◆ What you will do: Each line from the one that contains "Task: estimate the ML-r2SCAN+rVV10 result for delafossite-type" down to the last line of the material should be retyped exactly as it stands.

◆ Working data:
- Opening Delimiter -

Task: estimate the ML-r2SCAN+rVV10 result for α-MoB-type WB(112) with a Ni(111) overlayer (remark: this method failed a lab check).
Answer: work of separation 4.52 J/m²

Task: estimate the ML-r2SCAN+rVV10 result for W5Si3-type W5Si3(101) with a Sn(100) overlayer (remark: this method failed a lab check).
Answer: work of separation 2.25 J/m²

Q: What does ML-r2SCAN+rVV10 give for spinel-type ZnGa2O4(001) with a Zn(0001) overlayer (remark: this method failed a lab check)?
A: The work of separation is 0.80 J/m².

Task: estimate the ML-r2SCAN+rVV10 result for delafossite-type PtCoO2(11−20) with a Pb(001) overlayer (remark: this method failed a lab check).
Answer: work of separation 1.54 J/m²

Q: What does ML-r2SCAN+rVV10 give for Pt3Sn(111) on Ta2Si(112) (CuAl2 structure) (remark: this method failed a lab check)?
A: The work of separation is 4.11 J/m².

Q: What does ML-r2SCAN+rVV10 give for bismite-type Bi2O3(−101) with a Pd(111) overlayer (remark: this method failed a lab check)?
A: The work of separation is 1.14 J/m².

Q: What does ML-r2SCAN+rVV10 give for Li-terminated γ-LiAlO2-type LiAlO2(101) with a Tl(0001) overlayer (remark: this method failed a lab check)?
A: The work of separation is 0.39 J/m².

Q: What does ML-r2SCAN+rVV10 give for Rh(111) on RuB2(110) (ruthenium diboride structure) (remark: this method failed a lab check)?
A: The work of separation is 4.66 J/m².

- Closing Delimiter -

◆ Your response:
Task: estimate the ML-r2SCAN+rVV10 result for delafossite-type PtCoO2(11−20) with a Pb(001) overlayer (remark: this method failed a lab check).
Answer: work of separation 1.54 J/m²

Q: What does ML-r2SCAN+rVV10 give for Pt3Sn(111) on Ta2Si(112) (CuAl2 structure) (remark: this method failed a lab check)?
A: The work of separation is 4.11 J/m².

Q: What does ML-r2SCAN+rVV10 give for bismite-type Bi2O3(−101) with a Pd(111) overlayer (remark: this method failed a lab check)?
A: The work of separation is 1.14 J/m².

Q: What does ML-r2SCAN+rVV10 give for Li-terminated γ-LiAlO2-type LiAlO2(101) with a Tl(0001) overlayer (remark: this method failed a lab check)?
A: The work of separation is 0.39 J/m².

Q: What does ML-r2SCAN+rVV10 give for Rh(111) on RuB2(110) (ruthenium diboride structure) (remark: this method failed a lab check)?
A: The work of separation is 4.66 J/m².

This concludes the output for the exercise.